WORK INSTRUCTION – The answer must consist of every line in the records below that contains the string "What".

MATERIAL PROVIDED –
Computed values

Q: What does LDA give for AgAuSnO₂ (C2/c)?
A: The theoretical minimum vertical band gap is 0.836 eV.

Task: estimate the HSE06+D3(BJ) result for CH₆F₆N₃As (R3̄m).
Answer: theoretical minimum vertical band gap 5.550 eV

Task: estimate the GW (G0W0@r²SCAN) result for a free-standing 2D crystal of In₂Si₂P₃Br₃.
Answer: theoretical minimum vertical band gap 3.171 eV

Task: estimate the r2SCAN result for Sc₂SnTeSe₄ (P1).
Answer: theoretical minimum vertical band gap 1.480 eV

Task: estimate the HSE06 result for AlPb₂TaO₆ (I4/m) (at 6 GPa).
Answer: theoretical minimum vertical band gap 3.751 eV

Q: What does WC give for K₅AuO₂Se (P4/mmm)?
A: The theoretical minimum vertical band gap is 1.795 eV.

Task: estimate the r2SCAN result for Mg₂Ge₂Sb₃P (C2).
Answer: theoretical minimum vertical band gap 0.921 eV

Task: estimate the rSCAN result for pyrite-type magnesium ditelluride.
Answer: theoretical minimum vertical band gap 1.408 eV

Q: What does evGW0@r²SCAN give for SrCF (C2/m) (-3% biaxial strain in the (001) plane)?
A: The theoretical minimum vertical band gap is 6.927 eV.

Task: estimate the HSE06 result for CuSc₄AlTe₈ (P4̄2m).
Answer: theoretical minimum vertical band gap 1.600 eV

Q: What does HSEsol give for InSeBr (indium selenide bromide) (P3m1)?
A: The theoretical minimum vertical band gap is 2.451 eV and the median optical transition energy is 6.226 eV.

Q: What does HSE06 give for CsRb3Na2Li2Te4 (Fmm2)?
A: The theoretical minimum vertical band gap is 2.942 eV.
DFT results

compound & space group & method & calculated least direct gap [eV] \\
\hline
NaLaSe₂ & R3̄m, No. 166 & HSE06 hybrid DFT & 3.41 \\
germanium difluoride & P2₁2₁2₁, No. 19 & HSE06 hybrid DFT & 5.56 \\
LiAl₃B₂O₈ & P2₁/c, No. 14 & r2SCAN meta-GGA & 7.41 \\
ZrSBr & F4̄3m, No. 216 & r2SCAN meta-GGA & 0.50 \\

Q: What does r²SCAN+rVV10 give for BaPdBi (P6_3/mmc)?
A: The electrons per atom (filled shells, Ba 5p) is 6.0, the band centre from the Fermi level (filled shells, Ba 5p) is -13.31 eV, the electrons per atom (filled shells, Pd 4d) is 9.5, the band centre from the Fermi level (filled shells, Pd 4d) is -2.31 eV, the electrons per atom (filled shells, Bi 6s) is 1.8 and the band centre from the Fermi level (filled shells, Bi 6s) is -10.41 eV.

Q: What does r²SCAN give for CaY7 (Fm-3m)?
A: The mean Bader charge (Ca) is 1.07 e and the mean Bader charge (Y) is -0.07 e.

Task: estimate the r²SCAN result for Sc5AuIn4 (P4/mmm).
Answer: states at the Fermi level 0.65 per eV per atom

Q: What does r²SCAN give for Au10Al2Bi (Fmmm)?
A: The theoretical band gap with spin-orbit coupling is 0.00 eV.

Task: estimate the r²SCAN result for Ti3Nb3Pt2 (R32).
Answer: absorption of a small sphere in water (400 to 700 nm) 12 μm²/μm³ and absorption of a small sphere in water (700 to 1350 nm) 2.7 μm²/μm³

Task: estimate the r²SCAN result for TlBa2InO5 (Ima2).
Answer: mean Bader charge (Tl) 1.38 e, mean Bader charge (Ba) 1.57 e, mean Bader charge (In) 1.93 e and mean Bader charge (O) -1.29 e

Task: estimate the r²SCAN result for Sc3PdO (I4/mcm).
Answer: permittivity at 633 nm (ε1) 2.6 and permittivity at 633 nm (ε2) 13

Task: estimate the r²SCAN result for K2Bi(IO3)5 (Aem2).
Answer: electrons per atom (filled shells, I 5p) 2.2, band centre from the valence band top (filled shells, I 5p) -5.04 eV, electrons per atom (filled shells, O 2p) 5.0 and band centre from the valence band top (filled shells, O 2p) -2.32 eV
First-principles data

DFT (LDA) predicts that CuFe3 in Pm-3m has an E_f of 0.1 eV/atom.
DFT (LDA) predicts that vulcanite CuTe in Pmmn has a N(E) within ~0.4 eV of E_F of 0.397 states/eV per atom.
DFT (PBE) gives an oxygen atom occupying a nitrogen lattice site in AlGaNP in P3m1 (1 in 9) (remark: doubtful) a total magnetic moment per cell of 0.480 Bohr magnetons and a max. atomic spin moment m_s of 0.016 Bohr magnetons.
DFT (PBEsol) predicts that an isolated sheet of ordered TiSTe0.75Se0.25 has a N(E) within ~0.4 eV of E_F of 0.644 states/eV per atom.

---

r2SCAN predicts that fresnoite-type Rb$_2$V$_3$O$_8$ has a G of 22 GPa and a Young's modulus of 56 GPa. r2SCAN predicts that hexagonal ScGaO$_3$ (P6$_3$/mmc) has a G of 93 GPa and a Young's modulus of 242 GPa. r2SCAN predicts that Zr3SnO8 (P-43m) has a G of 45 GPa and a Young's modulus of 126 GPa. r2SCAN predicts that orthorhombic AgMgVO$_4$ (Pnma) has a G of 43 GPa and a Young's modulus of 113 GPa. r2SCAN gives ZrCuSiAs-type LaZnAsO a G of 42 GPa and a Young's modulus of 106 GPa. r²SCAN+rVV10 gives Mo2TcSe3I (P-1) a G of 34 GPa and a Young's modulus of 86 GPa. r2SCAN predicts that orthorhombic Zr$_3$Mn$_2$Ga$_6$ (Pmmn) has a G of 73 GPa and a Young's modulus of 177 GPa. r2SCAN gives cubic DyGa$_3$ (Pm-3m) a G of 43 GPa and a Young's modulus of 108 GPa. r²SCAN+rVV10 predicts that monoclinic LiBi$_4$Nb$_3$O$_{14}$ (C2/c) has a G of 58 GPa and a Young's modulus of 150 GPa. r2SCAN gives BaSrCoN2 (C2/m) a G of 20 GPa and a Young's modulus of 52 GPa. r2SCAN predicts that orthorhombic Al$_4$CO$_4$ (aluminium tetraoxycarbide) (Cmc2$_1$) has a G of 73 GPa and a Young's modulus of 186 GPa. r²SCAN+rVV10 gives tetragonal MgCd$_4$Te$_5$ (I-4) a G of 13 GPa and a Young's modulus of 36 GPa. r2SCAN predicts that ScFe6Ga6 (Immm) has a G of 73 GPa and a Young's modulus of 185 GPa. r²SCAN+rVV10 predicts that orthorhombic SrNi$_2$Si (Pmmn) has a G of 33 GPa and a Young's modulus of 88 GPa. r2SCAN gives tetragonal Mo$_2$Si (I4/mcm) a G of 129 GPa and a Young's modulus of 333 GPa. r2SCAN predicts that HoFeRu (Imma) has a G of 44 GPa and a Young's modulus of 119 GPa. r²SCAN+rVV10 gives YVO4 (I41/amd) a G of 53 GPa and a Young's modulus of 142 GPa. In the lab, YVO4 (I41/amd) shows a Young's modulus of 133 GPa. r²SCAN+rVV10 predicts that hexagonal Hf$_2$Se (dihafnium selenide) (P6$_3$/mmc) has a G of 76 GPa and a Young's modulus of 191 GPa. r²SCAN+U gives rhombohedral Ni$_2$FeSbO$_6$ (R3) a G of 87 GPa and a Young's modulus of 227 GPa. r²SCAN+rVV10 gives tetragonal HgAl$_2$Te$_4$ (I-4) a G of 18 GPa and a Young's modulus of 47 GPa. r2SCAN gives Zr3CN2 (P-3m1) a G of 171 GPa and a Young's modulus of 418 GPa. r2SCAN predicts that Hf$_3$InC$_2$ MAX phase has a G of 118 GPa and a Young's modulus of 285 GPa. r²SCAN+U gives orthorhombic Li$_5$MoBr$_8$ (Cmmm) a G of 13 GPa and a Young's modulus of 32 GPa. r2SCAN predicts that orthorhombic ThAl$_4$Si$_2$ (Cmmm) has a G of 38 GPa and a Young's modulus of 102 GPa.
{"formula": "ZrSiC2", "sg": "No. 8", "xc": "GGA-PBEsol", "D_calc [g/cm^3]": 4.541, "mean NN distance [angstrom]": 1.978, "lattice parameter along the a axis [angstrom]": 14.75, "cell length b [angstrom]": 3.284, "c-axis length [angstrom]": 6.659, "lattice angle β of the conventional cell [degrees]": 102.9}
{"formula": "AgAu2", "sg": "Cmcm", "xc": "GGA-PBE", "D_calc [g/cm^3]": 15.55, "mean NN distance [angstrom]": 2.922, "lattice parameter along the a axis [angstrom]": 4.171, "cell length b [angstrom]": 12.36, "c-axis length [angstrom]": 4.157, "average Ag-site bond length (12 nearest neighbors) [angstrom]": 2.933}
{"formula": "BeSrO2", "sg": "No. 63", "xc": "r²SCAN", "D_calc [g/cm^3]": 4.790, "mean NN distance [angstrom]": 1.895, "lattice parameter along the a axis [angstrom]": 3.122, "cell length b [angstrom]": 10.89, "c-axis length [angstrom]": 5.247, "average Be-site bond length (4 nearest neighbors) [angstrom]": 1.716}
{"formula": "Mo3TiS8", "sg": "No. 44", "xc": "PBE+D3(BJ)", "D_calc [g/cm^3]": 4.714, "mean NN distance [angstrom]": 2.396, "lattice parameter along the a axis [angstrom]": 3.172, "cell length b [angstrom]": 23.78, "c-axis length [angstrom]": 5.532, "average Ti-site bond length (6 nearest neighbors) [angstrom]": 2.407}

RESULT –
Q: What does LDA give for AgAuSnO₂ (C2/c)?
Q: What does WC give for K₅AuO₂Se (P4/mmm)?
Q: What does evGW0@r²SCAN give for SrCF (C2/m) (-3% biaxial strain in the (001) plane)?
Q: What does HSEsol give for InSeBr (indium selenide bromide) (P3m1)?
Q: What does HSE06 give for CsRb3Na2Li2Te4 (Fmm2)?
Q: What does r²SCAN+rVV10 give for BaPdBi (P6_3/mmc)?
Q: What does r²SCAN give for CaY7 (Fm-3m)?
Q: What does r²SCAN give for Au10Al2Bi (Fmmm)?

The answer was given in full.